There is one span to output from the data below: the lines starting at the line with "InAs) 1.34 eV |" and ending at the line with "Zn0.625Mg0.375S) 0.02 eV |". Output it exactly, ends included, nothing more.

• Excerpted data:
++++++++++
| crystal | functional | remark | result |
|---|---|---|---|
| InAs/InxAl1−xSb (x = 0.5) heterojunction, strained to In0.125Al0.875Sb (001) | ML-HSE06+SOC | this method failed a lab check | conduction band offset (In0.5Al0.5Sb relative to InAs) 1.34 eV |
| AlxGa1−xN (x = 0.375)/InxAl1−xN (x = 0.1875) heterojunction, strained to AlN (0001) | ML-HSE06+SOC | this method failed a lab check | conduction band offset (In0.1875Al0.8125N relative to Al0.375Ga0.625N) -0.25 eV |
| Al0.8125Ga0.1875As0.125P0.875/GaAs1−xSbx (x = 0.4375) heterojunction, strained to InP (001) | ML-HSE06+SOC | this method failed a lab check | conduction band offset (GaAs0.5625Sb0.4375 relative to Al0.8125Ga0.1875As0.125P0.875) 0.13 eV |
| Al0.3125Ga0.6875As0.75Sb0.25/In0.3125Al0.6875As0.5625Sb0.4375 heterojunction, strained to InP (001) | ML-HSE06+SOC | this method failed a lab check | conduction band offset (In0.3125Al0.6875As0.5625Sb0.4375 relative to Al0.3125Ga0.6875As0.75Sb0.25) 0.37 eV |
| GaAs1−xSbx (x = 0.5625)/Al0.4375Ga0.5625As0.5625P0.4375 heterojunction, strained to InP (110) | ML-HSE06+SOC | this method failed a lab check | conduction band offset (Al0.4375Ga0.5625As0.5625P0.4375 relative to GaAs0.4375Sb0.5625) -0.02 eV |
| ZnS0.25Se0.6875Te0.0625/Al0.75Ga0.25As0.0625Sb0.9375 heterojunction, strained to GaAs (110) | ML-HSE06+SOC | this method failed a lab check | conduction band offset (Al0.75Ga0.25As0.0625Sb0.9375 relative to ZnS0.25Se0.6875Te0.0625) -0.07 eV |
| ZnxMg1−xS (x = 0.625)/GaAs1−xPx (x = 0.3125) heterojunction, strained to Al0.75Ga0.25P (001) | ML-HSE06+SOC | this method failed a lab check | conduction band offset (GaAs0.6875P0.3125 relative to Zn0.625Mg0.375S) 0.02 eV |
| In0.8125Ga0.1875As0.5625P0.4375/In0.625Al0.375P0.5Sb0.5 heterojunction, strained to GaAs0.4375P0.5625 (001) | ML-HSE06+SOC | this method failed a lab check | conduction band offset (In0.625Al0.375P0.5Sb0.5 relative to In0.8125Ga0.1875As0.5625P0.4375) 0.20 eV |
| Zn0.25Cd0.75S0.875Se0.125/CdS heterojunction, strained to Hg0.3125Cd0.6875S (001) | ML-HSE06+SOC | this method failed a lab check | conduction band offset (CdS relative to Zn0.25Cd0.75S0.875Se0.125) -0.15 eV |
| Zn0.75Mg0.25Se/Al0.125Ga0.875As on InP(001) | ML-HSE06+SOC | this method failed a lab check | conduction band offset (Al0.125Ga0.875As relative to Zn0.75Mg0.25Se) -0.30 eV |
| Zn0.9375Mg0.0625S0.125Se0.875/AlxGa1−xAs (x = 0.5625) heterojunction, strained to GaAs (110) | ML-HSE06+SOC | this method failed a lab check | conduction band offset (Al0.5625Ga0.4375As relative to Zn0.9375Mg0.0625S0.125Se0.875) 0.37 eV |
| In0.1875Ga0.8125As0.0625Sb0.9375/GaAs1−xSbx (x = 0.9375) heterojunction, strained to GaSb (001) | ML-HSE06+SOC | this method failed a lab check | conduction band offset (GaAs0.0625Sb0.9375 relative to In0.1875Ga0.8125As0.0625Sb0.9375) 0.07 eV |
| ZnO/Mg0.0625Cd0.125Zn0.8125O heterojunction, strained to GaN (0001) | ML-HSE06+SOC | this method failed a lab check | conduction band offset (Mg0.0625Cd0.125Zn0.8125O relative to ZnO) -0.24 eV |
| InxGa1−xAs (x = 0.8125)/CdxMg1−xSe (x = 0.3125) heterojunction, strained to GaSb (110) | ML-HSE06+SOC | this method failed a lab check | conduction band offset (Cd0.3125Mg0.6875Se relative to In0.8125Ga0.1875As) 0.95 eV |
| InxGa1−xAs (x = 0.5)/In0.75Al0.25As0.6875P0.3125 heterojunction, strained to InP (001) | ML-HSE06+SOC | this method failed a lab check | conduction band offset (In0.75Al0.25As0.6875P0.3125 relative to In0.5Ga0.5As) 0.30 eV |
| AlAs/Al0.25Ga0.75P on GaAs0.3125P0.6875(001) | ML-HSE06+SOC | this method failed a lab check | conduction band offset (Al0.25Ga0.75P relative to AlAs) 0.22 eV |
| GaAs0.375Sb0.625/GaAs on AlAs0.75Sb0.25(001) | ML-HSE06+SOC | this method failed a lab check | conduction band offset (GaAs relative to GaAs0.375Sb0.625) -0.29 eV |
| Zn0.125Cd0.875S0.125Se0.875/InxAl1−xAs (x = 0.4375) heterojunction, strained to InP (001) | ML-HSE06+SOC | this method failed a lab check | conduction band offset (In0.4375Al0.5625As relative to Zn0.125Cd0.875S0.125Se0.875) 0.66 eV |
| In0.25Al0.3125Ga0.4375N/AlxGa1−xN (x = 0.875) heterojunction, strained to In0.125Al0.875N (0001) | ML-HSE06+SOC | this method failed a lab check | conduction band offset (Al0.875Ga0.125N relative to In0.25Al0.3125Ga0.4375N) 1.48 eV |
| InxGa1−xAs (x = 0.875)/In0.5Al0.5As0.875Sb0.125 heterojunction, strained to AlP (110) | ML-HSE06+SOC | this method failed a lab check | conduction band offset (In0.5Al0.5As0.875Sb0.125 relative to In0.875Ga0.125As) 0.40 eV |
| HgxZn1−xSe (x = 0.25)/InP heterojunction, strained to InP (001) | ML-HSE06+SOC | this method failed a lab check | conduction band offset (InP relative to Hg0.25Zn0.75Se) 0.16 eV |
| GaAs1−xPx (x = 0.75)/AlxGa1−xP (x = 0.9375) heterojunction, strained to AlAs0.875Sb0.125 (001) | ML-HSE06+SOC | this method failed a lab check | conduction band offset (Al0.9375Ga0.0625P relative to GaAs0.25P0.75) -0.33 eV |
| In0.125Al0.125Ga0.75As0.375Sb0.625/InxAl1−xP (x = 0.875) heterojunction, strained to InP (001) | ML-HSE06+SOC | this method failed a lab check | conduction band offset (In0.875Al0.125P relative to In0.125Al0.125Ga0.75As0.375Sb0.625) -0.13 eV |
| Al0.0625Ga0.9375As0.3125P0.6875/In0.5Al0.125Ga0.375As0.5P0.5 heterojunction, strained to Al0.5625Ga0.4375P (001) | ML-HSE06+SOC | this method failed a lab check | conduction band offset (In0.5Al0.125Ga0.375As0.5P0.5 relative to Al0.0625Ga0.9375As0.3125P0.6875) -0.28 eV |
| InxGa1−xSb (x = 0.25)/InP heterojunction, strained to GaP0.1875Sb0.8125 (001) | ML-HSE06+SOC | this method failed a lab check | conduction band offset (InP relative to In0.25Ga0.75Sb) -0.39 eV |
| InAs1−xSbx (x = 0.0625)/GaAs1−xSbx (x = 0.875) heterojunction, strained to InP (110) | ML-HSE06+SOC | this method failed a lab check | conduction band offset (GaAs0.125Sb0.875 relative to InAs0.9375Sb0.0625) 0.79 eV |
| ZnxCd1−xSe (x = 0.375)/GaAs heterojunction, strained to InP (110) | ML-HSE06+SOC | this method failed a lab check | conduction band offset (GaAs relative to Zn0.375Cd0.625Se) -0.08 eV |
| GaAs/Si on Ge(001) | ML-HSE06+SOC | this method failed a lab check | conduction band offset (Si relative to GaAs) -0.69 eV |
| Zn0.875Mg0.125S0.0625Se0.9375/GaAs heterojunction, strained to GaAs (001) | ML-HSE06+SOC | this method failed a lab check | conduction band offset (GaAs relative to Zn0.875Mg0.125S0.0625Se0.9375) -0.12 eV |
| Si1−xSnx (x = 0.09375)/Si1−xGex (x = 0.75) heterojunction, strained to Si (001) | ML-HSE06+SOC | this method failed a lab check | conduction band offset (Si0.25Ge0.75 relative to Si0.90625Sn0.09375) 0.31 eV |
| In0.125Ga0.875As/Al0.4375Ga0.5625As0.8125P0.1875 on GaAs(001) | ML-HSE06+SOC | this method failed a lab check | conduction band offset (Al0.4375Ga0.5625As0.8125P0.1875 relative to In0.125Ga0.875As) 0.45 eV |
| InxAl1−xAs (x = 0.9375)/CdSe1−xTex (x = 0.1875) heterojunction, strained to GaSb (001) | ML-HSE06+SOC | this method failed a lab check | conduction band offset (CdSe0.8125Te0.1875 relative to In0.9375Al0.0625As) 0.30 eV |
++++++++++
• Exercise output:
| InAs/InxAl1−xSb (x = 0.5) heterojunction, strained to In0.125Al0.875Sb (001) | ML-HSE06+SOC | this method failed a lab check | conduction band offset (In0.5Al0.5Sb relative to InAs) 1.34 eV |
| AlxGa1−xN (x = 0.375)/InxAl1−xN (x = 0.1875) heterojunction, strained to AlN (0001) | ML-HSE06+SOC | this method failed a lab check | conduction band offset (In0.1875Al0.8125N relative to Al0.375Ga0.625N) -0.25 eV |
| Al0.8125Ga0.1875As0.125P0.875/GaAs1−xSbx (x = 0.4375) heterojunction, strained to InP (001) | ML-HSE06+SOC | this method failed a lab check | conduction band offset (GaAs0.5625Sb0.4375 relative to Al0.8125Ga0.1875As0.125P0.875) 0.13 eV |
| Al0.3125Ga0.6875As0.75Sb0.25/In0.3125Al0.6875As0.5625Sb0.4375 heterojunction, strained to InP (001) | ML-HSE06+SOC | this method failed a lab check | conduction band offset (In0.3125Al0.6875As0.5625Sb0.4375 relative to Al0.3125Ga0.6875As0.75Sb0.25) 0.37 eV |
| GaAs1−xSbx (x = 0.5625)/Al0.4375Ga0.5625As0.5625P0.4375 heterojunction, strained to InP (110) | ML-HSE06+SOC | this method failed a lab check | conduction band offset (Al0.4375Ga0.5625As0.5625P0.4375 relative to GaAs0.4375Sb0.5625) -0.02 eV |
| ZnS0.25Se0.6875Te0.0625/Al0.75Ga0.25As0.0625Sb0.9375 heterojunction, strained to GaAs (110) | ML-HSE06+SOC | this method failed a lab check | conduction band offset (Al0.75Ga0.25As0.0625Sb0.9375 relative to ZnS0.25Se0.6875Te0.0625) -0.07 eV |
| ZnxMg1−xS (x = 0.625)/GaAs1−xPx (x = 0.3125) heterojunction, strained to Al0.75Ga0.25P (001) | ML-HSE06+SOC | this method failed a lab check | conduction band offset (GaAs0.6875P0.3125 relative to Zn0.625Mg0.375S) 0.02 eV |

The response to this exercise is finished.